> _What the exercise asks_
Give again the entries below exactly, beginning at the first line and ending at the line with "Al 2.566 -1.08 15.215".

> _Collected data entries_

77
Lattice="6.8401 -8.79 0 6.8401 8.79 0 0 0 25" pbc="T T F"
Al 5.985 -4.92 6.5
Al 9.405 -4.92 6.5
Al 5.985 3.87 6.5
Al 9.405 3.87 6.5
Au 5.985 -7.494 6.945
Au 4.275 -3.016 6.887
Au 7.695 -3.016 6.887
Au 11.115 -3.016 6.887
Au 2.565 1.296 6.945
Au 5.985 1.296 6.945
Au 9.405 1.296 6.945
Au 7.695 5.774 6.887
Au 7.695 -5.652 8.509
Au 4.275 3.138 8.509
Au 7.695 3.138 8.509
Au 11.115 3.138 8.509
Au 2.565 -1.34 8.568
Au 5.985 -1.34 8.568
Au 9.405 -1.34 8.568
Au 5.985 7.45 8.568
Al 0.855 0.564 8.954
Al 4.275 0.564 8.954
Al 7.695 0.564 8.954
Al 11.115 0.564 8.954
Al 4.275 -3.246 9.551
Al 7.695 -3.246 9.551
Al 11.115 -3.246 9.551
Al 7.695 5.544 9.551
Al 5.985 -5.518 10.473
Al 2.565 3.272 10.473
Al 5.985 3.272 10.473
Al 9.405 3.272 10.473
Al 2.565 -0.557 11.058
Al 5.963 -0.554 11.071
Al 9.405 -0.593 11.082
Al 12.848 -0.554 11.071
Au 7.72 -7.413 11.427
Au 7.702 1.331 11.416
Au 11.108 1.33 11.416
Au 4.25 1.377 11.427
Au 2.565 -3.127 11.485
Au 5.985 -3.131 11.499
Au 9.405 -3.137 11.537
Au 5.986 5.659 11.499
Au 5.987 -5.759 13.114
Au 4.251 -1.279 13.083
Au 7.643 -1.292 13.116
Au 11.167 -1.292 13.116
Au 5.983 3.031 13.114
Au 9.405 2.996 13.107
Au 7.719 7.512 13.085
Au 2.565 3.122 13.155
Al 4.256 -3.891 13.458
Al 7.715 4.9 13.458
Al 7.64 -3.846 13.603
Al 4.331 4.943 13.604
Al 7.691 -7.651 14.088
Al 4.279 1.139 14.085
Al 7.677 1.119 14.104
Al 11.132 1.119 14.102
Al 9.405 -1.208 15.086
Al 2.566 -1.08 15.215
Al 5.899 -1.149 15.205
Al 6.069 7.642 15.205
Al 9.405 3.76 15.71
Al 5.822 -5.017 15.764
Al 9.405 -4.849 15.813
Au 4.204 -3.042 15.848
Al 6.15 3.772 15.765
Au 7.766 5.749 15.847
Au 9.406 1.234 15.936
Au 2.567 1.409 15.899
Au 5.994 -7.503 15.951
Au 5.973 1.286 15.951
Au 7.446 -3.064 16.057
Au 4.526 5.725 16.058
Al 9.406 -2.529 17.496

A slab (37 Al and 40 Au atoms), relaxed in r2SCAN with the first 32 atoms held:
77
Lattice="6.8401 -8.79 0 6.8401 8.79 0 0 0 25" pbc="T T F"
Al 5.985 -4.92 6.5
Al 9.405 -4.92 6.5
Al 5.985 3.87 6.5
Al 9.405 3.87 6.5
Au 5.985 -7.494 6.945
Au 4.275 -3.016 6.887
Au 7.695 -3.016 6.887
Au 11.115 -3.016 6.887
Au 2.565 1.296 6.945
Au 5.985 1.296 6.945
Au 9.405 1.296 6.945
Au 7.695 5.774 6.887
Au 7.695 -5.652 8.509
Au 4.275 3.138 8.509
Au 7.695 3.138 8.509
Au 11.115 3.138 8.509
Au 2.565 -1.34 8.568
Au 5.985 -1.34 8.568
Au 9.405 -1.34 8.568
Au 5.985 7.45 8.568
Al 0.855 0.564 8.954
Al 4.275 0.564 8.954
Al 7.695 0.564 8.954
Al 11.115 0.564 8.954
Al 4.275 -3.246 9.551
Al 7.695 -3.246 9.551
Al 11.115 -3.246 9.551
Al 7.695 5.544 9.551
Al 5.985 -5.518 10.473
Al 2.565 3.272 10.473
Al 5.985 3.272 10.473
Al 9.405 3.272 10.473
Al 9.397 -0.587 11.091
Al 12.832 -0.587 11.09
Al 2.55 -0.527 11.072
Al 5.998 -0.526 11.072
Au 7.67 -7.425 11.431
Au 11.114 1.306 11.401
Au 4.273 1.406 11.428
Au 7.718 1.365 11.431
Au 2.583 -3.098 11.475
Au 5.965 -3.097 11.474
Au 9.404 -3.141 11.51
Au 5.984 5.649 11.51
Au 5.889 -5.798 13.116
Au 7.689 -1.297 13.123
Au 11.114 -1.347 13.136
Au 4.274 -1.223 13.052
Au 9.499 2.992 13.116
Au 7.696 7.491 13.123
Au 2.536 3.07 13.151
Au 6.013 3.07 13.15
Al 7.587 -3.906 13.396
Al 7.802 4.885 13.399
Al 4.274 -3.825 13.47
Al 4.275 4.901 13.539
Al 7.636 -7.679 14.083
Al 11.113 1.035 14.134
Al 7.752 1.112 14.085
Al 4.274 1.199 14.085
Al 2.691 -0.947 15.187
Al 5.853 -0.945 15.191
Al 9.395 -1.331 15.262
Al 5.992 7.458 15.262
Al 8.966 -4.78 15.715
Al 6.419 4.011 15.716
Al 5.805 -5.103 15.759
Au 7.263 -2.972 15.757
Al 9.583 3.687 15.76
Au 8.123 5.816 15.761
Au 4.273 -2.982 15.857
Au 2.506 1.49 15.925
Au 6.04 1.491 15.927
Au 5.99 -7.632 15.965
Au 11.112 -3.258 15.99
Au 9.398 1.159 15.967
Al 4.272 3.03 16.898

A slab (37 Al and 40 Au atoms), relaxed in r2SCAN with the first 32 atoms held:
77
Lattice="6.8401 -8.79 0 6.8401 8.79 0 0 0 25" pbc="T T F"
Al 5.985 -4.92 6.5
Al 9.405 -4.92 6.5
Al 5.985 3.87 6.5
Al 9.405 3.87 6.5
Au 5.985 -7.494 6.945
Au 4.275 -3.016 6.887
Au 7.695 -3.016 6.887
Au 11.115 -3.016 6.887
Au 2.565 1.296 6.945
Au 5.985 1.296 6.945
Au 9.405 1.296 6.945
Au 7.695 5.774 6.887
Au 7.695 -5.652 8.509
Au 4.275 3.138 8.509
Au 7.695 3.138 8.509
Au 11.115 3.138 8.509
Au 2.565 -1.34 8.568
Au 5.985 -1.34 8.568
Au 9.405 -1.34 8.568
Au 5.985 7.45 8.568
Al 0.855 0.564 8.954
Al 4.275 0.564 8.954
Al 7.695 0.564 8.954
Al 11.115 0.564 8.954
Al 4.275 -3.246 9.551
Al 7.695 -3.246 9.551
Al 11.115 -3.246 9.551
Al 7.695 5.544 9.551
Al 5.985 -5.518 10.473
Al 2.565 3.272 10.473
Al 5.985 3.272 10.473
Al 9.405 3.272 10.473
Al 5.979 -0.587 11.091
Al 9.412 -0.588 11.091
Al 2.579 -0.526 11.072
Al 12.812 -0.526 11.072
Au 7.696 -7.383 11.428
Au 7.696 1.306 11.4
Au 4.3 1.365 11.432
Au 11.09 1.364 11.432
Au 2.546 -3.097 11.475
Au 5.985 -3.141 11.509
Au 9.405 -3.142 11.511
Au 6.004 5.693 11.474
Au 5.957 -5.72 13.15
Au 4.274 -1.297 13.124
Au 7.695 -1.348 13.137
Au 11.119 -1.298 13.123
Au 6.083 2.992 13.115
Au 9.31 2.992 13.116
Au 7.696 7.57 13.051
Au 2.593 3.071 13.15
Al 4.169 -3.906 13.397
Al 4.383 4.883 13.398
Al 7.694 -3.889 13.541
Al 7.696 4.967 13.469
Al 7.696 -7.589 14.085
Al 7.696 1.034 14.134
Al 4.334 1.113 14.083
Al 11.056 1.111 14.084
Al 2.438 -0.944 15.187
Al 6.114 7.845 15.188
Al 5.977 -1.331 15.265
Al 9.415 -1.331 15.265
Al 5.55 -4.779 15.716
Al 9.842 -4.777 15.716
Au 3.845 -2.974 15.757
Al 6.168 3.688 15.759
Al 9.224 3.688 15.761
Au 4.708 5.816 15.758
Au 5.927 -7.298 15.925
Au 2.625 1.493 15.925
Au 7.697 5.812 15.854
Au 7.696 -3.257 15.993
Au 5.978 1.16 15.966
Au 9.412 1.161 15.966
Al 7.696 -5.762 16.896

A slab (54 Al and 60 Au atoms), relaxed in r2SCAN with the first 48 atoms held:
114
Lattice="10.2602 -8.79 0 10.2602 8.79 0 0 0 25" pbc="T T F"
Al 5.985 -4.92 6.5
Al 9.405 -4.92 6.5
Al 12.825 -4.92 6.5
Al 5.985 3.87 6.5
Al 9.405 3.87 6.5
Al 12.825 3.87 6.5
Au 9.405 -7.494 6.945
Au 4.275 -3.016 6.887
Au 7.695 -3.016 6.887
Au 11.115 -3.016 6.887
Au 14.535 -3.016 6.887
Au 2.565 1.296 6.945
Au 5.985 1.296 6.945
Au 9.405 1.296 6.945
Au 12.825 1.296 6.945
Au 16.245 1.296 6.945
Au 7.695 5.774 6.887
Au 11.115 5.774 6.887
Au 7.695 -5.652 8.509
Au 11.115 -5.652 8.509
Au 4.275 3.138 8.509
Au 7.695 3.138 8.509
Au 11.115 3.138 8.509
Au 14.535 3.138 8.509
Au 2.565 -1.34 8.568
Au 5.985 -1.34 8.568
Au 9.405 -1.34 8.568
Au 12.825 -1.34 8.568
Au 16.245 -1.34 8.568
Au 9.405 7.45 8.568
Al 0.855 0.564 8.954
Al 4.275 0.564 8.954
Al 7.695 0.564 8.954
Al 11.115 0.564 8.954
Al 14.535 0.564 8.954
Al 17.955 0.564 8.954
Al 4.275 -3.246 9.551
Al 7.695 -3.246 9.551
Al 11.115 -3.246 9.551
Al 14.535 -3.246 9.551
Al 7.695 5.544 9.551
Al 11.115 5.544 9.551
Al 9.405 -5.518 10.473
Al 12.825 -5.518 10.473
Al 5.985 3.272 10.473
Al 9.405 3.272 10.473
Al 12.825 3.272 10.473
Al 16.245 3.272 10.473
Al 2.565 -0.552 11.077
Al 5.985 -0.552 11.077
Al 9.405 -0.552 11.077
Al 12.825 -0.552 11.077
Al 16.245 -0.552 11.077
Al 19.665 -0.552 11.077
Au 11.115 -7.431 11.421
Au 4.275 1.359 11.421
Au 7.695 1.359 11.421
Au 11.115 1.359 11.421
Au 14.535 1.359 11.421
Au 17.955 1.359 11.421
Au 5.985 -3.116 11.499
Au 9.405 -3.116 11.499
Au 12.825 -3.116 11.499
Au 16.245 -3.116 11.499
Au 9.405 5.674 11.499
Au 12.825 5.674 11.499
Au 9.405 -5.733 13.106
Au 12.825 -5.733 13.106
Au 4.275 -1.261 13.104
Au 7.695 -1.261 13.104
Au 11.115 -1.261 13.104
Au 14.535 -1.261 13.104
Au 17.955 -1.261 13.104
Au 5.985 3.057 13.106
Au 9.405 3.057 13.106
Au 12.825 3.057 13.106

> _Response for this exercise_
77
Lattice="6.8401 -8.79 0 6.8401 8.79 0 0 0 25" pbc="T T F"
Al 5.985 -4.92 6.5
Al 9.405 -4.92 6.5
Al 5.985 3.87 6.5
Al 9.405 3.87 6.5
Au 5.985 -7.494 6.945
Au 4.275 -3.016 6.887
Au 7.695 -3.016 6.887
Au 11.115 -3.016 6.887
Au 2.565 1.296 6.945
Au 5.985 1.296 6.945
Au 9.405 1.296 6.945
Au 7.695 5.774 6.887
Au 7.695 -5.652 8.509
Au 4.275 3.138 8.509
Au 7.695 3.138 8.509
Au 11.115 3.138 8.509
Au 2.565 -1.34 8.568
Au 5.985 -1.34 8.568
Au 9.405 -1.34 8.568
Au 5.985 7.45 8.568
Al 0.855 0.564 8.954
Al 4.275 0.564 8.954
Al 7.695 0.564 8.954
Al 11.115 0.564 8.954
Al 4.275 -3.246 9.551
Al 7.695 -3.246 9.551
Al 11.115 -3.246 9.551
Al 7.695 5.544 9.551
Al 5.985 -5.518 10.473
Al 2.565 3.272 10.473
Al 5.985 3.272 10.473
Al 9.405 3.272 10.473
Al 2.565 -0.557 11.058
Al 5.963 -0.554 11.071
Al 9.405 -0.593 11.082
Al 12.848 -0.554 11.071
Au 7.72 -7.413 11.427
Au 7.702 1.331 11.416
Au 11.108 1.33 11.416
Au 4.25 1.377 11.427
Au 2.565 -3.127 11.485
Au 5.985 -3.131 11.499
Au 9.405 -3.137 11.537
Au 5.986 5.659 11.499
Au 5.987 -5.759 13.114
Au 4.251 -1.279 13.083
Au 7.643 -1.292 13.116
Au 11.167 -1.292 13.116
Au 5.983 3.031 13.114
Au 9.405 2.996 13.107
Au 7.719 7.512 13.085
Au 2.565 3.122 13.155
Al 4.256 -3.891 13.458
Al 7.715 4.9 13.458
Al 7.64 -3.846 13.603
Al 4.331 4.943 13.604
Al 7.691 -7.651 14.088
Al 4.279 1.139 14.085
Al 7.677 1.119 14.104
Al 11.132 1.119 14.102
Al 9.405 -1.208 15.086
Al 2.566 -1.08 15.215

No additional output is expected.